- Your task
Copy out each line of the data below in which the string "charge" appears.

- Stored data
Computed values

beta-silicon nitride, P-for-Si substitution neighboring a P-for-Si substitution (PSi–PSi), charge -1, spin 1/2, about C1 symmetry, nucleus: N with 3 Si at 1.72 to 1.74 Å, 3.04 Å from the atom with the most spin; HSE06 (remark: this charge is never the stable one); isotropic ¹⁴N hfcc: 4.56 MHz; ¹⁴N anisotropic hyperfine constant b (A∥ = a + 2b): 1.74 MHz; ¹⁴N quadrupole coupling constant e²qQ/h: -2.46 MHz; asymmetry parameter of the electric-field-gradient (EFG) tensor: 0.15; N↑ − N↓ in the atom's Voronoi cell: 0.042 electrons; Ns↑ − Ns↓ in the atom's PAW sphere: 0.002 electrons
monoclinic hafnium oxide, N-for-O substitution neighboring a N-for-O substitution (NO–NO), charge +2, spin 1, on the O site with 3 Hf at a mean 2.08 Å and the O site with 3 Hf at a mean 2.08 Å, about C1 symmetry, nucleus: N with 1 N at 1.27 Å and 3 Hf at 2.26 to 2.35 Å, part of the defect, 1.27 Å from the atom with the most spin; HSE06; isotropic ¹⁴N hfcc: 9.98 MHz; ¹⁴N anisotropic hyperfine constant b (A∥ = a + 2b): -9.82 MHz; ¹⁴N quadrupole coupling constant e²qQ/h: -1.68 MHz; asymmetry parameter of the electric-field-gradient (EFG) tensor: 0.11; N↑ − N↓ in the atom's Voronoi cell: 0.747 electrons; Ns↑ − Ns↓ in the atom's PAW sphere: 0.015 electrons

- Task response
beta-silicon nitride, P-for-Si substitution neighboring a P-for-Si substitution (PSi–PSi), charge -1, spin 1/2, about C1 symmetry, nucleus: N with 3 Si at 1.72 to 1.74 Å, 3.04 Å from the atom with the most spin; HSE06 (remark: this charge is never the stable one); isotropic ¹⁴N hfcc: 4.56 MHz; ¹⁴N anisotropic hyperfine constant b (A∥ = a + 2b): 1.74 MHz; ¹⁴N quadrupole coupling constant e²qQ/h: -2.46 MHz; asymmetry parameter of the electric-field-gradient (EFG) tensor: 0.15; N↑ − N↓ in the atom's Voronoi cell: 0.042 electrons; Ns↑ − Ns↓ in the atom's PAW sphere: 0.002 electrons
monoclinic hafnium oxide, N-for-O substitution neighboring a N-for-O substitution (NO–NO), charge +2, spin 1, on the O site with 3 Hf at a mean 2.08 Å and the O site with 3 Hf at a mean 2.08 Å, about C1 symmetry, nucleus: N with 1 N at 1.27 Å and 3 Hf at 2.26 to 2.35 Å, part of the defect, 1.27 Å from the atom with the most spin; HSE06; isotropic ¹⁴N hfcc: 9.98 MHz; ¹⁴N anisotropic hyperfine constant b (A∥ = a + 2b): -9.82 MHz; ¹⁴N quadrupole coupling constant e²qQ/h: -1.68 MHz; asymmetry parameter of the electric-field-gradient (EFG) tensor: 0.11; N↑ − N↓ in the atom's Voronoi cell: 0.747 electrons; Ns↑ − Ns↓ in the atom's PAW sphere: 0.015 electrons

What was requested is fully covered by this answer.